Activity: The string "PBEsol" may appear on lines of the entries below; report how many such lines there are, and only that.

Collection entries
◇ ◇ ◇ ◇ ◇ ◇ ◇
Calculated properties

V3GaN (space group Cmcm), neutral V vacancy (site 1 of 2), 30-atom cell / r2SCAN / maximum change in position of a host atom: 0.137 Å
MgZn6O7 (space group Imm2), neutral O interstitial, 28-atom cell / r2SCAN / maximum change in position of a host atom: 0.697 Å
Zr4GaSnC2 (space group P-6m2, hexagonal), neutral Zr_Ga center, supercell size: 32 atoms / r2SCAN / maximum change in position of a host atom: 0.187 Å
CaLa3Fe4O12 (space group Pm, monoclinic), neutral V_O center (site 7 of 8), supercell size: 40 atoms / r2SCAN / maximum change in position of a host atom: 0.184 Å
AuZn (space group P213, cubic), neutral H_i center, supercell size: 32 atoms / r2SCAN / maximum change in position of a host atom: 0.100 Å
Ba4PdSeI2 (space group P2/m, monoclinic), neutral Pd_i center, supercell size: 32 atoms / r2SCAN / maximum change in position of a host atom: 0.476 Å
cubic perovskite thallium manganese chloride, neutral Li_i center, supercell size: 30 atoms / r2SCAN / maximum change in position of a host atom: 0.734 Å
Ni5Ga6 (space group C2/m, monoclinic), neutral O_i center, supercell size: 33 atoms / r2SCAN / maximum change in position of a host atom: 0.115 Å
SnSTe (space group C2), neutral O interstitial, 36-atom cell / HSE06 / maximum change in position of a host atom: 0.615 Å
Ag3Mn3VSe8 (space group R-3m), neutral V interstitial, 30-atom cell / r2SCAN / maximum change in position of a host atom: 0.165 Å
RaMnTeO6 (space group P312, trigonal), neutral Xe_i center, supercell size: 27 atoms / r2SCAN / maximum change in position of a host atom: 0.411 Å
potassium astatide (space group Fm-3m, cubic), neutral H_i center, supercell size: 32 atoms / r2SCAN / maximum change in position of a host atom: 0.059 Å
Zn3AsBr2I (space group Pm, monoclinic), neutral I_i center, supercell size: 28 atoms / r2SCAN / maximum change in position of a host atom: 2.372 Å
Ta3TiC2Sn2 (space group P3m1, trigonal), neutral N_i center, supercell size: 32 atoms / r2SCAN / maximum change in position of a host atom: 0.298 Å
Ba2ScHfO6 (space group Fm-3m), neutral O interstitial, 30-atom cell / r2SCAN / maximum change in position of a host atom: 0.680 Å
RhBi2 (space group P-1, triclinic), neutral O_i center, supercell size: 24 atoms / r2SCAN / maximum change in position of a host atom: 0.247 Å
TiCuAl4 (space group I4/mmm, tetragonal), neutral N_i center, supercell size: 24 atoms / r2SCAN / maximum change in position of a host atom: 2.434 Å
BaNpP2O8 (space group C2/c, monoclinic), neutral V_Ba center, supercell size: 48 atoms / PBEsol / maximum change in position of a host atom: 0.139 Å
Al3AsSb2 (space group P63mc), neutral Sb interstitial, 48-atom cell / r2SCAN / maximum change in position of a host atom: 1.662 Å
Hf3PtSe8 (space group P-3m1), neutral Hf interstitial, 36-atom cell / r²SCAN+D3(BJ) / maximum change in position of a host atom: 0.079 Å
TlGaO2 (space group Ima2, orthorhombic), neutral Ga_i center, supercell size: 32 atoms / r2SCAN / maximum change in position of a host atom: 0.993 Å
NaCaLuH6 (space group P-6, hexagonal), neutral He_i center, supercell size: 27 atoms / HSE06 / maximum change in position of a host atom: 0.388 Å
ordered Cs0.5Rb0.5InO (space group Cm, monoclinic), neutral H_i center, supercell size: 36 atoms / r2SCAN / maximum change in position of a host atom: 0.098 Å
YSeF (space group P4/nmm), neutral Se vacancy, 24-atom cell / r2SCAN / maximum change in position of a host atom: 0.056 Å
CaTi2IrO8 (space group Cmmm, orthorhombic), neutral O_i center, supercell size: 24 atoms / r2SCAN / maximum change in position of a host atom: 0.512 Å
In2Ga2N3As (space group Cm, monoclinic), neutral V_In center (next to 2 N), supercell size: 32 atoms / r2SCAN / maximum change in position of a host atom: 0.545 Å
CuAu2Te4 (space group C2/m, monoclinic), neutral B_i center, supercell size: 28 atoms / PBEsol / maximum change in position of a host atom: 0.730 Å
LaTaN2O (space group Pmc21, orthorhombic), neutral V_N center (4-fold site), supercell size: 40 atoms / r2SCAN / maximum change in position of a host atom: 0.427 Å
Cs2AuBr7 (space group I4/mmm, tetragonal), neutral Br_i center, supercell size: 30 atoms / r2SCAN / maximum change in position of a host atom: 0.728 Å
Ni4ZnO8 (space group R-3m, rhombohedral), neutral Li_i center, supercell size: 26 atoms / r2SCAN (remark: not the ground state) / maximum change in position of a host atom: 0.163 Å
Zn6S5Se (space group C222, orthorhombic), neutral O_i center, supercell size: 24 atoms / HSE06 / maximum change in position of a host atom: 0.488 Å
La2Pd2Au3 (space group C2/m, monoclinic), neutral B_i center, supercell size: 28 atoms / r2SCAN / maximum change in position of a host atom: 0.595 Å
◇ ◇ ◇ ◇ ◇ ◇ ◇
Result: 2